• ACTIVITY: Instruction for the data below: set down exactly the lines from the line with "Li6Mn9O20 & P-1 & r2SCAN+U & 125 & - \\" to the line with "LaRhZn & Pnma & r²SCAN & 87 & - \\", inclusive, and no others.
------ LISTED ENTRIES ------
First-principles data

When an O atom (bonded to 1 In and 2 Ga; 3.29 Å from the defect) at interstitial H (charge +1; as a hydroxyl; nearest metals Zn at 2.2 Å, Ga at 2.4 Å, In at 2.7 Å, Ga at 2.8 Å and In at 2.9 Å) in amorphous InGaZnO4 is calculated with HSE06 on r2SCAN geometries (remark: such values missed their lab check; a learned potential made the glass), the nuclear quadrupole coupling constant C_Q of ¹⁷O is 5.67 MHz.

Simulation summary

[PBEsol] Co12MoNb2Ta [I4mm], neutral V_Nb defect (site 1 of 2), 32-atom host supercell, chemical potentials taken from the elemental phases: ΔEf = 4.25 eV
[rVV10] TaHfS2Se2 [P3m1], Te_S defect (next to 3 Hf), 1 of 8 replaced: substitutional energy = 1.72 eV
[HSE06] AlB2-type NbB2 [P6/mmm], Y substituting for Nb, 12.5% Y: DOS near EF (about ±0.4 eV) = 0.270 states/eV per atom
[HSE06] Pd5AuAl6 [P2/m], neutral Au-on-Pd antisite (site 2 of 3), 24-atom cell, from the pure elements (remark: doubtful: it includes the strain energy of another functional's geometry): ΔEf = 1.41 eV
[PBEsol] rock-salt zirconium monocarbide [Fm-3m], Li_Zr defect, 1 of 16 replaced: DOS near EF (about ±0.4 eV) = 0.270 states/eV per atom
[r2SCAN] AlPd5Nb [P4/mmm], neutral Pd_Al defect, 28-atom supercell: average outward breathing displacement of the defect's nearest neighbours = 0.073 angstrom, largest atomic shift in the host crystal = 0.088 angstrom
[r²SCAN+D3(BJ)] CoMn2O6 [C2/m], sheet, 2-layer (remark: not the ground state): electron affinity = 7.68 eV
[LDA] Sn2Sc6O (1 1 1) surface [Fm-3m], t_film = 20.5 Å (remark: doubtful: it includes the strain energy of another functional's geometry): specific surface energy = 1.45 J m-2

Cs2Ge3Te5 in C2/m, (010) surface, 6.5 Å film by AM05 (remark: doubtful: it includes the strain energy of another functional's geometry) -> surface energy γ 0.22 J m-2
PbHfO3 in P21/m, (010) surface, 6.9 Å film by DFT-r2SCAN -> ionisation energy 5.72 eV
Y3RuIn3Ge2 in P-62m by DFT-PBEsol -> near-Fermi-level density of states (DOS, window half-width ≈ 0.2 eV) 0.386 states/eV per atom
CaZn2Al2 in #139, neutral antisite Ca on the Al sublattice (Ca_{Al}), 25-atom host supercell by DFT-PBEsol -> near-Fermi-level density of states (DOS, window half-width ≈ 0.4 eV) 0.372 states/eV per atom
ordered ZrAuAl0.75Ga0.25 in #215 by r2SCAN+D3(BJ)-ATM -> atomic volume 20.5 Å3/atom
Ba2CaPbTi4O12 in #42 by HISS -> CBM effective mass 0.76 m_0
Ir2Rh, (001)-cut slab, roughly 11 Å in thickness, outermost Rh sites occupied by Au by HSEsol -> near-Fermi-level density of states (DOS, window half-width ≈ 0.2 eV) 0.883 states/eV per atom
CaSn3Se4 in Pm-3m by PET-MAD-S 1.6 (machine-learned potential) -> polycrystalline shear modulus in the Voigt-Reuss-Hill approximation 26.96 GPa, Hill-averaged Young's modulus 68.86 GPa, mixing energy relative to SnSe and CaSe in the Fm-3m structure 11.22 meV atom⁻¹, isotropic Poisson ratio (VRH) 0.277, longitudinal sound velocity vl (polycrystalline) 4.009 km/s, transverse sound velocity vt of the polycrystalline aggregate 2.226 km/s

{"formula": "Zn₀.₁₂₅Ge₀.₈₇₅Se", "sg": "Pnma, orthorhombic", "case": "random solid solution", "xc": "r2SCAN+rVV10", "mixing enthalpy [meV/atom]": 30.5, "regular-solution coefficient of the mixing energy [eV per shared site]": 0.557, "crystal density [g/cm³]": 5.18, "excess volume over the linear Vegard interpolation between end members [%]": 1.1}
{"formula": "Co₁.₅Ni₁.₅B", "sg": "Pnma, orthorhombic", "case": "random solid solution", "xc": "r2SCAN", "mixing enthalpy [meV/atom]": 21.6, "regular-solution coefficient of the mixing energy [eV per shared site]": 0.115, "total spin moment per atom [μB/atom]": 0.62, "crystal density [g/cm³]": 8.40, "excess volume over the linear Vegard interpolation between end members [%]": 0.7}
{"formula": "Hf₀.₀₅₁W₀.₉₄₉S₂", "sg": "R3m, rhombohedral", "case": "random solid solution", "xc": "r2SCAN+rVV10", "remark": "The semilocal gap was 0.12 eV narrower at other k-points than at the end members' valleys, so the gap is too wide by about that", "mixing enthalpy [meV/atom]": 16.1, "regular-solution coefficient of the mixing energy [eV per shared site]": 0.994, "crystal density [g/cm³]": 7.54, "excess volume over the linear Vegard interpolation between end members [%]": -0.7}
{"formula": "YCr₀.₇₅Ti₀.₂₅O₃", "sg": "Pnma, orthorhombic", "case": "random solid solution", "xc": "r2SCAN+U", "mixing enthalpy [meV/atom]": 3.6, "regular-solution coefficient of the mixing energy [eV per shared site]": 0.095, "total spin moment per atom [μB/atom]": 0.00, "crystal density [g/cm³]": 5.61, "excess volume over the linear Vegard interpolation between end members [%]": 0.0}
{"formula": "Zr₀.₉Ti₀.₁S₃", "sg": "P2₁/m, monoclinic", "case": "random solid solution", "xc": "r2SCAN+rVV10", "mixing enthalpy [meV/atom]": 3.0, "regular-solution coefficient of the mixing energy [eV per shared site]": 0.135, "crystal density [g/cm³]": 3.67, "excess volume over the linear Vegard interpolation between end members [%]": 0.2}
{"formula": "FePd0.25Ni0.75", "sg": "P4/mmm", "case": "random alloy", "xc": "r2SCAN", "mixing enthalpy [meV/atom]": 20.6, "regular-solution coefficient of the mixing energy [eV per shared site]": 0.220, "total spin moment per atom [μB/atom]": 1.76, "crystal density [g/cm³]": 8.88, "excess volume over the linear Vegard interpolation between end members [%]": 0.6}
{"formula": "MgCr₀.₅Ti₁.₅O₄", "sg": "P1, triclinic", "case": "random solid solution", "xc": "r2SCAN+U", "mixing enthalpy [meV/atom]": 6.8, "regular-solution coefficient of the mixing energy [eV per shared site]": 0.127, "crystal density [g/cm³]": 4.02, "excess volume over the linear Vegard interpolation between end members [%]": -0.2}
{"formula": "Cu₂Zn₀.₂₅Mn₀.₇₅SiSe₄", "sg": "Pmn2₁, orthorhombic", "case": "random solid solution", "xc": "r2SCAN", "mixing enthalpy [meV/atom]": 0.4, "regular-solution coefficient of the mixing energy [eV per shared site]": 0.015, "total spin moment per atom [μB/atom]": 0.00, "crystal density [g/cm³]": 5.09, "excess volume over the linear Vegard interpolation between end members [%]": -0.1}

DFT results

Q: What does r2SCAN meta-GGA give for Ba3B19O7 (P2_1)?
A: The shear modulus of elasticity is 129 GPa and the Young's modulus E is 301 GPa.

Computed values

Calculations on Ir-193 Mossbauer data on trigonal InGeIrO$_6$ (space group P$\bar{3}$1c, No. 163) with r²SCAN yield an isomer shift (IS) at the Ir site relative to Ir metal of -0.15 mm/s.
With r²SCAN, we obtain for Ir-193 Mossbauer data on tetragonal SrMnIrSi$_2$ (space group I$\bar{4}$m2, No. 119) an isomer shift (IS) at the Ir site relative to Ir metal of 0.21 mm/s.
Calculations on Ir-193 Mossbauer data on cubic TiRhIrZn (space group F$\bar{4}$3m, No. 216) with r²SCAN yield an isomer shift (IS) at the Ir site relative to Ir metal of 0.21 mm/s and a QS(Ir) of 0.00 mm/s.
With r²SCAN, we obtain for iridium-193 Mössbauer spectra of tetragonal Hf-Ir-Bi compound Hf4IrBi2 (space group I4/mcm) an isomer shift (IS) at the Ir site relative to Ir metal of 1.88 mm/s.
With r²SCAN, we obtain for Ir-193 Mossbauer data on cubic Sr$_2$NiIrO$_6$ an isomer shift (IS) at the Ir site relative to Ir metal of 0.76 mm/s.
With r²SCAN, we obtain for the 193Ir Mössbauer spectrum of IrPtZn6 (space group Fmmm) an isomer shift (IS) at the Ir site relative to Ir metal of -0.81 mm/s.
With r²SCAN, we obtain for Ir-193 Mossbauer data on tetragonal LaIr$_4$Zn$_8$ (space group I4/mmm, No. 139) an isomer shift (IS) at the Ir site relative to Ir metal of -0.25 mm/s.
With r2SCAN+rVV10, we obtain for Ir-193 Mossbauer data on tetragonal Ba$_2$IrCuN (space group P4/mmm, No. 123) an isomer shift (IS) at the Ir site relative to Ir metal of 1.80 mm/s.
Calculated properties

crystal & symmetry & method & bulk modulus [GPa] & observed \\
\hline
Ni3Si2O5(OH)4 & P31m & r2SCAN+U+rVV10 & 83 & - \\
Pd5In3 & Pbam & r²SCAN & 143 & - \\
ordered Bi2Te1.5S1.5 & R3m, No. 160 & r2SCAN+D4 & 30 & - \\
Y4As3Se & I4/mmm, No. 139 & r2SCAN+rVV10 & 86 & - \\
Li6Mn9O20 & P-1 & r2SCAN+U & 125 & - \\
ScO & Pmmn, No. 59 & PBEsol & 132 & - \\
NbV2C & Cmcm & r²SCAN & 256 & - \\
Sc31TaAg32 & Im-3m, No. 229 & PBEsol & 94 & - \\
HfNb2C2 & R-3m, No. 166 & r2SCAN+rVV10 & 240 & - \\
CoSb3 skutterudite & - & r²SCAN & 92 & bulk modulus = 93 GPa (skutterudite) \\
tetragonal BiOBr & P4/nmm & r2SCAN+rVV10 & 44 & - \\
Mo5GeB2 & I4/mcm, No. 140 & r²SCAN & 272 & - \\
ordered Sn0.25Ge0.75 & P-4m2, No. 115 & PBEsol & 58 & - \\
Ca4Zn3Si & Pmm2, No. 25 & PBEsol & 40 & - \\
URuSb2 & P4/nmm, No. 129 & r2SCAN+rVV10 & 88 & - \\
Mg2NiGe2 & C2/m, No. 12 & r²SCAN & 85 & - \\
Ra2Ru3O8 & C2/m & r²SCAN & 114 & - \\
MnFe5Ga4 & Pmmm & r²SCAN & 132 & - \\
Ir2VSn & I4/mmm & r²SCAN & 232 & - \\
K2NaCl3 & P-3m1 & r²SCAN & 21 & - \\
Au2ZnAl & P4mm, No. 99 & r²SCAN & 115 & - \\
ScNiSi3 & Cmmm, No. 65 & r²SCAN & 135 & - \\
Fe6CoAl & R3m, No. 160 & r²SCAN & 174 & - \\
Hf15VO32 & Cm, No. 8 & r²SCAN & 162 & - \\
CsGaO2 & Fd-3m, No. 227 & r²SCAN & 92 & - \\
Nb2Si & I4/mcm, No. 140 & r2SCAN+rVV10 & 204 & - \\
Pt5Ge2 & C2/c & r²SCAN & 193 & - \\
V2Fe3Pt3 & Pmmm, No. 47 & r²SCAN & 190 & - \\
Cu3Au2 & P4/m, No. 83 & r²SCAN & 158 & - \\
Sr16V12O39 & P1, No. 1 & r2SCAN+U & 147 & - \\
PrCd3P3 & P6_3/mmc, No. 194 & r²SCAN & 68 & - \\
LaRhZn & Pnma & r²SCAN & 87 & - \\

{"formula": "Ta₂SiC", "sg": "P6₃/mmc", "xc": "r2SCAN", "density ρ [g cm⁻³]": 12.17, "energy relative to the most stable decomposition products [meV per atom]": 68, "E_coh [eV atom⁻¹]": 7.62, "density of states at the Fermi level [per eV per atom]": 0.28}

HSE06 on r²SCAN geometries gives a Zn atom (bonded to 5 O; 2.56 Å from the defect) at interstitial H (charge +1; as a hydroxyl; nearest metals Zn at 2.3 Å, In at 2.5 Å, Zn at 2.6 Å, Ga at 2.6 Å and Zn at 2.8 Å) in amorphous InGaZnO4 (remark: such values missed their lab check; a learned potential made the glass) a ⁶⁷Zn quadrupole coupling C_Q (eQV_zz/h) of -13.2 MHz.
------
• ANSWER SECTION:
Li6Mn9O20 & P-1 & r2SCAN+U & 125 & - \\
ScO & Pmmn, No. 59 & PBEsol & 132 & - \\
NbV2C & Cmcm & r²SCAN & 256 & - \\
Sc31TaAg32 & Im-3m, No. 229 & PBEsol & 94 & - \\
HfNb2C2 & R-3m, No. 166 & r2SCAN+rVV10 & 240 & - \\
CoSb3 skutterudite & - & r²SCAN & 92 & bulk modulus = 93 GPa (skutterudite) \\
tetragonal BiOBr & P4/nmm & r2SCAN+rVV10 & 44 & - \\
Mo5GeB2 & I4/mcm, No. 140 & r²SCAN & 272 & - \\
ordered Sn0.25Ge0.75 & P-4m2, No. 115 & PBEsol & 58 & - \\
Ca4Zn3Si & Pmm2, No. 25 & PBEsol & 40 & - \\
URuSb2 & P4/nmm, No. 129 & r2SCAN+rVV10 & 88 & - \\
Mg2NiGe2 & C2/m, No. 12 & r²SCAN & 85 & - \\
Ra2Ru3O8 & C2/m & r²SCAN & 114 & - \\
MnFe5Ga4 & Pmmm & r²SCAN & 132 & - \\
Ir2VSn & I4/mmm & r²SCAN & 232 & - \\
K2NaCl3 & P-3m1 & r²SCAN & 21 & - \\
Au2ZnAl & P4mm, No. 99 & r²SCAN & 115 & - \\
ScNiSi3 & Cmmm, No. 65 & r²SCAN & 135 & - \\
Fe6CoAl & R3m, No. 160 & r²SCAN & 174 & - \\
Hf15VO32 & Cm, No. 8 & r²SCAN & 162 & - \\
CsGaO2 & Fd-3m, No. 227 & r²SCAN & 92 & - \\
Nb2Si & I4/mcm, No. 140 & r2SCAN+rVV10 & 204 & - \\
Pt5Ge2 & C2/c & r²SCAN & 193 & - \\
V2Fe3Pt3 & Pmmm, No. 47 & r²SCAN & 190 & - \\
Cu3Au2 & P4/m, No. 83 & r²SCAN & 158 & - \\
Sr16V12O39 & P1, No. 1 & r2SCAN+U & 147 & - \\
PrCd3P3 & P6_3/mmc, No. 194 & r²SCAN & 68 & - \\
LaRhZn & Pnma & r²SCAN & 87 & - \\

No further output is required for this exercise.